Work order
Retype the tail of the data exactly, starting at the line containing "Zr -0.71 2.067 10.921" and stopping at the last line.

** Records for the exercise follows **

Relaxed structures: ZrTiAg

Films of ZrTiAg were cut with (100) or (110) faces. Each has the bulk's composition, and bare surfaces. The in-plane lattice was held at the bulk's, and all atoms relaxed.

ZrTiAg (I4mm), relaxed in PBEsol:
{"group": "I4mm", "cell": {"a": 3.09, "c": 11.659}, "sites": [["Ag", "2a", 0, 0, 0.316], ["Ti", "2a", 0, 0, 0.6664], ["Zr", "2a", 0, 0, 0.9986]]}

ZrTiAg (I4mm), relaxed in r2SCAN+SOC:
{"group": "I4mm", "cell": {"a": 3.128, "c": 11.739}, "sites": [["Ag", "2a", 0, 0, 0.3155], ["Ti", "2a", 0, 0, 0.6664], ["Zr", "2a", 0, 0, 0.999]]}

The (100) surface of ZrTiAg (I4mm), 9.3 Å film, relaxed in r2SCAN:
18
Lattice="11.7459 0 0 0 3.1273 0 0 0 20.7169" pbc="T T F"
Ag 9.467 1.564 6.342
Ti 1.728 1.564 6.626
Zr 6.212 1.564 6.561
Ag 3.856 0 7.759
Zr 11.473 0 7.992
Ti 8.006 0 8.144
Ti 1.856 1.564 9.372
Zr 5.919 1.564 9.578
Ag 9.54 1.564 9.919
Ag 3.667 0 10.798
Zr 0.046 0 11.139
Ti 7.729 0 11.345
Ti 2.133 1.564 12.573
Zr 5.6 1.564 12.725
Ag 9.729 1.564 12.958
Ti 7.601 0 14.091
Zr 0.339 0 14.155
Ag 3.594 0 14.375

The (100) surface of ZrTiAg (I4mm), 9.3 Å film, relaxed in PBEsol:
18
Lattice="11.6591 0 0 0 3.0902 0 0 0 20.7169" pbc="T T F"
Ag 9.401 1.545 6.381
Zr 6.194 1.545 6.612
Ti 1.678 1.545 6.683
Ag 3.837 0 7.79
Zr 11.352 0 8.036
Ti 7.968 0 8.18
Ti 1.841 1.545 9.36
Zr 5.881 1.545 9.577
Ag 9.476 1.545 9.952
Ag 3.646 0 10.765
Zr 0.051 0 11.14
Ti 7.67 0 11.357
Ti 2.138 1.545 12.537
Zr 5.523 1.545 12.681
Ag 9.667 1.545 12.927
Ti 7.507 0 14.033
Zr 0.365 0 14.105
Ag 3.572 0 14.335

The (100) surface of ZrTiAg (I4mm), 9.3 Å film, relaxed in r2SCAN+SOC:
18
Lattice="11.7388 0 0 0 3.1275 0 0 0 20.7169" pbc="T T F"
Ag 9.461 1.564 6.342
Ti 1.729 1.564 6.624
Zr 6.207 1.564 6.561
Ag 3.853 0 7.76
Zr 11.465 0 7.991
Ti 8.002 0 8.144
Ti 1.856 1.564 9.371
Zr 5.915 1.564 9.578
Ag 9.534 1.564 9.92
Ag 3.665 0 10.797
Zr 0.046 0 11.139
Ti 7.725 0 11.346
Ti 2.133 1.564 12.573
Zr 5.595 1.564 12.726
Ag 9.723 1.564 12.957
Ti 7.598 0 14.093
Zr 0.338 0 14.156
Ag 3.591 0 14.375

The (110) surface of ZrTiAg (I4mm), 8.7 Å film, relaxed in r2SCAN:
12
Lattice="6.2755 -0.016 0 -1.5479 4.143 0 0 0 19.548" pbc="T T F"
Zr 5.494 2.053 6.435
Ag 2.049 0.766 6.569
Ti 2.844 3.423 6.661
Zr 0.061 0.023 8.609
Ti 3.735 1.395 8.663
Ag 1.193 2.807 8.715
Ag 1.967 0.735 10.833
Zr -0.713 2.094 10.939
Ti 2.961 3.467 10.885
Ti 3.618 1.352 12.887
Ag 1.275 2.837 12.979
Zr 4.72 4.124 13.113

The (110) surface of ZrTiAg (I4mm), 8.7 Å film, relaxed in PBEsol:
12
Lattice="6.2256 -0.0066 0 -1.5295 4.0938 0 0 0 19.548" pbc="T T F"
Zr -0.761 2.048 6.482
Ag 2.021 0.755 6.602
Ti 2.837 3.392 6.677
Zr 0.054 0.02 8.627
Ti 3.7 1.382 8.664
Ag 1.193 2.778 8.73
Ag 1.958 0.731 10.818
Zr -0.71 2.067 10.921
Ti 2.935 3.429 10.884
Ti 3.602 1.346 12.871
Ag 1.256 2.802 12.946
Zr 0.004 0.002 13.066

The (110) surface of ZrTiAg (I4mm), 8.7 Å film, relaxed in r2SCAN+SOC:
12
Lattice="6.2722 -0.0174 0 -1.548 4.1433 0 0 0 19.548" pbc="T T F"
Zr 5.491 2.052 6.435
Ag 2.048 0.765 6.572
Ti 2.841 3.422 6.66
Zr 0.061 0.023 8.609
Ti 3.732 1.394 8.664
Ag 1.192 2.806 8.715
Ag 1.966 0.735 10.833
Zr -0.713 2.095 10.939
Ti 2.958 3.466 10.884
Ti 3.615 1.351 12.888
Ag 1.274 2.837 12.976
Zr 4.717 4.123 13.113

** End of Records for the exercise **

Reply to the task
Zr -0.71 2.067 10.921
Ti 2.935 3.429 10.884
Ti 3.602 1.346 12.871
Ag 1.256 2.802 12.946
Zr 0.004 0.002 13.066

The (110) surface of ZrTiAg (I4mm), 8.7 Å film, relaxed in r2SCAN+SOC:
12
Lattice="6.2722 -0.0174 0 -1.548 4.1433 0 0 0 19.548" pbc="T T F"
Zr 5.491 2.052 6.435
Ag 2.048 0.765 6.572
Ti 2.841 3.422 6.66
Zr 0.061 0.023 8.609
Ti 3.732 1.394 8.664
Ag 1.192 2.806 8.715
Ag 1.966 0.735 10.833
Zr -0.713 2.095 10.939
Ti 2.958 3.466 10.884
Ti 3.615 1.351 12.888
Ag 1.274 2.837 12.976
Zr 4.717 4.123 13.113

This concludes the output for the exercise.